• _Try it_
Nothing in the records may be changed; reproduce all of them.

*** Data supplied ***

ML estimates for materials that may not exist (not calculations).

compound, space group, method, universal anisotropy index
orthorhombic LiN3Si2, "Cmc2_1, orthorhombic", ML-r²SCAN, 0.110
monoclinic CaMgY6, "C2/m, monoclinic", ML-r²SCAN, 1.42
hexagonal B6C3Th2Y, "P6/mmm, hexagonal", ML-r²SCAN, 0.182
Zn3Sn4, C2/m, ML-r²SCAN, 0.99
Y2O2(BaN2), P-3m1, ML-r²SCAN, 0.38
monoclinic Ba2InSn, "P2_1/m, monoclinic", ML-r²SCAN, 0.55
tetragonal GaHg2La2, "P4/mbm, tetragonal", ML-r²SCAN, 1.37
hexagonal AlGa3La4P8, "P6/mmm, hexagonal", ML-r2SCAN+rVV10, 0.45
monoclinic FNb2Ti2, "C2/c, monoclinic", ML-r²SCAN, 0.64
tetragonal Ge3Pd3Pt5Ru2Sn2, "I4_122, tetragonal", ML-r²SCAN, 0.38
tetragonal AuBNb, "P4/nmm, tetragonal", ML-r²SCAN, 0.92
rhombohedral AgCuIn2S4, "R3m, rhombohedral", ML-r²SCAN, 2.13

Al3Nb10LiTe3O18 [Cc, No. 9]; ML-r2SCAN shifted to the HSE06 gap; direct-transition absorption onset at α = 1 × 10⁴ cm⁻¹: 1.51 eV
Tl2Pd2O7 [Fd-3m, No. 227]; ML-r²SCAN; effective longitudinal optical phonon frequency: 34.5 meV
Ba3NbAs3O [Pnma]; ML-r2SCAN+rVV10 shifted to the HSE06 gap; predicted absorption edge offset above E_g: 0.126 eV
Ni12CeB6 [Cmc21, No. 36]; ML-r²SCAN; CIELAB lightness: 79.2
A fitted model's guesses for materials that may not exist:

ML-r2SCAN with HSE06's shift run on a-Nb₂O₅–ZrO₂ (40.8 mol% Nb₂O₅, 59.2 mol% ZrO₂) (remark: a learned potential made the glass; this method failed a lab check) finished: predicted optical band gap (Tauc) = 4.3 eV
ML-HSE06 + spin-orbit coupling run on In₀.₃₁₂₅Ga₀.₆₈₇₅As₀.₇₅Sb₀.₂₅/Al₀.₈₇₅In₀.₁₂₅As (substrate: GaAs(001)) (remark: this method failed a lab check) finished: barrier height for electrons going from In₀.₃₁₂₅Ga₀.₆₈₇₅As₀.₇₅Sb₀.₂₅ to In₀.₁₂₅Al₀.₈₇₅As = 0.3 eV
ML-r2SCAN, quasi-harmonic to first order run on Y2AlN3 (P-3m1) finished: r²SCAN orientation-averaged coefficient of linear thermal expansion at 300 K = 10 10⁻⁶/K
ML-r2SCAN+rVV10 run on K₂NaTlCl₆ (P2₁/c) finished: effective mass of electrons = 1.1 mₑ
ML-r2SCAN+U and HSE06 run on Ba₂CaCuAl₂F₁₄ (C2/m) finished: static relative permittivity = 9
ML-r2SCAN+rVV10 run on Pnma Pt2Ge3(100) on P6/mmm ZrB2(10-11) (remark: this method failed a lab check) finished: work of separation W_sep = 3.0 J m⁻²
ML-HSE run on CaMg₂N₂ (P3̄m1), (112̄0) surface plane, from the bulk band edges finished: VBM depth below vacuum = 4.0 eV
ML-r²SCAN run on SrRhSn₂ (Cmcm), (011) surface plane finished: specific surface energy = 0.8 J m⁻²
ML-r²SCAN run on film of Na on InAs(001) finished: interface energy = -0.9 J m⁻²
ML-r2SCAN+rVV10 run on monolayer Bi2Se3 on Bi(01-12) finished: unrelaxed work of adhesion = 0.4 J m⁻²
ML-HSE run on AgBe2AlO4 (P-3m1), neutral O vacancy, O-rich finished: E_form = 5.1 eV
an ML model of the study of a defect (r2SCAN, against HSE06's band edges) run on Sc₂Ge₂O₇ (C2/c), Na interstitial defect (Naᵢ) (remark: further charges may be stable) finished: formation energy of the defect with the Fermi level at mid-gap, under growth conditions that favour it = 0.8 eV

*** End of Data supplied ***

• _Task result_
ML estimates for materials that may not exist (not calculations).

compound, space group, method, universal anisotropy index
orthorhombic LiN3Si2, "Cmc2_1, orthorhombic", ML-r²SCAN, 0.110
monoclinic CaMgY6, "C2/m, monoclinic", ML-r²SCAN, 1.42
hexagonal B6C3Th2Y, "P6/mmm, hexagonal", ML-r²SCAN, 0.182
Zn3Sn4, C2/m, ML-r²SCAN, 0.99
Y2O2(BaN2), P-3m1, ML-r²SCAN, 0.38
monoclinic Ba2InSn, "P2_1/m, monoclinic", ML-r²SCAN, 0.55
tetragonal GaHg2La2, "P4/mbm, tetragonal", ML-r²SCAN, 1.37
hexagonal AlGa3La4P8, "P6/mmm, hexagonal", ML-r2SCAN+rVV10, 0.45
monoclinic FNb2Ti2, "C2/c, monoclinic", ML-r²SCAN, 0.64
tetragonal Ge3Pd3Pt5Ru2Sn2, "I4_122, tetragonal", ML-r²SCAN, 0.38
tetragonal AuBNb, "P4/nmm, tetragonal", ML-r²SCAN, 0.92
rhombohedral AgCuIn2S4, "R3m, rhombohedral", ML-r²SCAN, 2.13

Al3Nb10LiTe3O18 [Cc, No. 9]; ML-r2SCAN shifted to the HSE06 gap; direct-transition absorption onset at α = 1 × 10⁴ cm⁻¹: 1.51 eV
Tl2Pd2O7 [Fd-3m, No. 227]; ML-r²SCAN; effective longitudinal optical phonon frequency: 34.5 meV
Ba3NbAs3O [Pnma]; ML-r2SCAN+rVV10 shifted to the HSE06 gap; predicted absorption edge offset above E_g: 0.126 eV
Ni12CeB6 [Cmc21, No. 36]; ML-r²SCAN; CIELAB lightness: 79.2
A fitted model's guesses for materials that may not exist:

ML-r2SCAN with HSE06's shift run on a-Nb₂O₅–ZrO₂ (40.8 mol% Nb₂O₅, 59.2 mol% ZrO₂) (remark: a learned potential made the glass; this method failed a lab check) finished: predicted optical band gap (Tauc) = 4.3 eV
ML-HSE06 + spin-orbit coupling run on In₀.₃₁₂₅Ga₀.₆₈₇₅As₀.₇₅Sb₀.₂₅/Al₀.₈₇₅In₀.₁₂₅As (substrate: GaAs(001)) (remark: this method failed a lab check) finished: barrier height for electrons going from In₀.₃₁₂₅Ga₀.₆₈₇₅As₀.₇₅Sb₀.₂₅ to In₀.₁₂₅Al₀.₈₇₅As = 0.3 eV
ML-r2SCAN, quasi-harmonic to first order run on Y2AlN3 (P-3m1) finished: r²SCAN orientation-averaged coefficient of linear thermal expansion at 300 K = 10 10⁻⁶/K
ML-r2SCAN+rVV10 run on K₂NaTlCl₆ (P2₁/c) finished: effective mass of electrons = 1.1 mₑ
ML-r2SCAN+U and HSE06 run on Ba₂CaCuAl₂F₁₄ (C2/m) finished: static relative permittivity = 9
ML-r2SCAN+rVV10 run on Pnma Pt2Ge3(100) on P6/mmm ZrB2(10-11) (remark: this method failed a lab check) finished: work of separation W_sep = 3.0 J m⁻²
ML-HSE run on CaMg₂N₂ (P3̄m1), (112̄0) surface plane, from the bulk band edges finished: VBM depth below vacuum = 4.0 eV
ML-r²SCAN run on SrRhSn₂ (Cmcm), (011) surface plane finished: specific surface energy = 0.8 J m⁻²
ML-r²SCAN run on film of Na on InAs(001) finished: interface energy = -0.9 J m⁻²
ML-r2SCAN+rVV10 run on monolayer Bi2Se3 on Bi(01-12) finished: unrelaxed work of adhesion = 0.4 J m⁻²
ML-HSE run on AgBe2AlO4 (P-3m1), neutral O vacancy, O-rich finished: E_form = 5.1 eV
an ML model of the study of a defect (r2SCAN, against HSE06's band edges) run on Sc₂Ge₂O₇ (C2/c), Na interstitial defect (Naᵢ) (remark: further charges may be stable) finished: formation energy of the defect with the Fermi level at mid-gap, under growth conditions that favour it = 0.8 eV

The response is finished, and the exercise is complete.